**Problem requirements:** In the listing below, locate the lines that hold the string "indium". Copy those lines.

------------------------

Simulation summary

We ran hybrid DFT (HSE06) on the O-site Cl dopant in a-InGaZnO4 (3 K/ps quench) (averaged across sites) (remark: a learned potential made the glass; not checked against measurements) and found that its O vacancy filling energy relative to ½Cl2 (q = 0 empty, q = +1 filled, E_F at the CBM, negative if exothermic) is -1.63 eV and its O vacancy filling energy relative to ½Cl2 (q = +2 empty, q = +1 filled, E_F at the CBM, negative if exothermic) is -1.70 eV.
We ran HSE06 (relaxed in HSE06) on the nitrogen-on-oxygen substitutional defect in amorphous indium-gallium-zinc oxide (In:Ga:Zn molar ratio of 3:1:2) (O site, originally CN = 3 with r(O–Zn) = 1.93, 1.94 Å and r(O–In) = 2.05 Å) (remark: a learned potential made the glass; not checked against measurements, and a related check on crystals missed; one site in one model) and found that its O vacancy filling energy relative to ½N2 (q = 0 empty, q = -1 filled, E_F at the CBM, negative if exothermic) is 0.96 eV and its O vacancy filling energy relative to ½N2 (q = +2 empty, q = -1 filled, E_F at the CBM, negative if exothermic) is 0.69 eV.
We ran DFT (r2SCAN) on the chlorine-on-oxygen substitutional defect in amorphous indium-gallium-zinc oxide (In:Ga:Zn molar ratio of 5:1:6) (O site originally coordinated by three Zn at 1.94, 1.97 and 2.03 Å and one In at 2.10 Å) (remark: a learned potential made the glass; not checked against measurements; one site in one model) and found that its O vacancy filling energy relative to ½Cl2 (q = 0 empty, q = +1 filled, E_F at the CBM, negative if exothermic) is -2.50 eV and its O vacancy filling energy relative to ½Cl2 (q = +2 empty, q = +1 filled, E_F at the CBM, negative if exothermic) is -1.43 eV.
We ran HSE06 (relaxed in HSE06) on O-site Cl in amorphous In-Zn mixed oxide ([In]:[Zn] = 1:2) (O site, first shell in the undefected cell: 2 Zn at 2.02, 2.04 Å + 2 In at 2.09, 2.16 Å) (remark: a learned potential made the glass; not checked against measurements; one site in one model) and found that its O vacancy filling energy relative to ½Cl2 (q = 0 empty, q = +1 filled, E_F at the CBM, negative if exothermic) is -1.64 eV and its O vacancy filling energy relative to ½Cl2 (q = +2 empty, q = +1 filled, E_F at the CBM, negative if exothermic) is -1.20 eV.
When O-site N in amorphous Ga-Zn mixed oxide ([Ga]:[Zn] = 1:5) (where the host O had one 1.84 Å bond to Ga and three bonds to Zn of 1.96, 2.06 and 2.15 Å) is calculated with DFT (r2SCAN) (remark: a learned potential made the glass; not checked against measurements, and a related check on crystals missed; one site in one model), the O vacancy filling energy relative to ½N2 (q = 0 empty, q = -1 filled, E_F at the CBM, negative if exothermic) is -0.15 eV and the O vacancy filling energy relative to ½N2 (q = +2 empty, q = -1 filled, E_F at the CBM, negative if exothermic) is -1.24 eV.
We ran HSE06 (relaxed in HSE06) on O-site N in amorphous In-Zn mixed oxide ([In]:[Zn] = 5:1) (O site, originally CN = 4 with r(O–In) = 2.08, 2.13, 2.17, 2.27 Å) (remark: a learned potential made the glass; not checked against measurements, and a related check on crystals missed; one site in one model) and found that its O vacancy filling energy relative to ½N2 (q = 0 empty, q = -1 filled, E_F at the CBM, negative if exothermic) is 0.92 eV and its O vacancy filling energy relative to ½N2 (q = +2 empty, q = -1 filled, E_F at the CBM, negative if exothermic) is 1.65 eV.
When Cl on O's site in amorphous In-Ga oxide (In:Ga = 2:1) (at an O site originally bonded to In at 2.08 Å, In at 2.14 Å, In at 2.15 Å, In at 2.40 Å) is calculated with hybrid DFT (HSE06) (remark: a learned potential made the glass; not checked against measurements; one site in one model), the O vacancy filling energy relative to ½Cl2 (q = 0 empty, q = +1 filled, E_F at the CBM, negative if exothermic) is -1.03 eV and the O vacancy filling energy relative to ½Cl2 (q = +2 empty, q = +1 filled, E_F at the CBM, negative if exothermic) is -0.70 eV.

------------------------

**Response to the exercise:**
We ran HSE06 (relaxed in HSE06) on the nitrogen-on-oxygen substitutional defect in amorphous indium-gallium-zinc oxide (In:Ga:Zn molar ratio of 3:1:2) (O site, originally CN = 3 with r(O–Zn) = 1.93, 1.94 Å and r(O–In) = 2.05 Å) (remark: a learned potential made the glass; not checked against measurements, and a related check on crystals missed; one site in one model) and found that its O vacancy filling energy relative to ½N2 (q = 0 empty, q = -1 filled, E_F at the CBM, negative if exothermic) is 0.96 eV and its O vacancy filling energy relative to ½N2 (q = +2 empty, q = -1 filled, E_F at the CBM, negative if exothermic) is 0.69 eV.
We ran DFT (r2SCAN) on the chlorine-on-oxygen substitutional defect in amorphous indium-gallium-zinc oxide (In:Ga:Zn molar ratio of 5:1:6) (O site originally coordinated by three Zn at 1.94, 1.97 and 2.03 Å and one In at 2.10 Å) (remark: a learned potential made the glass; not checked against measurements; one site in one model) and found that its O vacancy filling energy relative to ½Cl2 (q = 0 empty, q = +1 filled, E_F at the CBM, negative if exothermic) is -2.50 eV and its O vacancy filling energy relative to ½Cl2 (q = +2 empty, q = +1 filled, E_F at the CBM, negative if exothermic) is -1.43 eV.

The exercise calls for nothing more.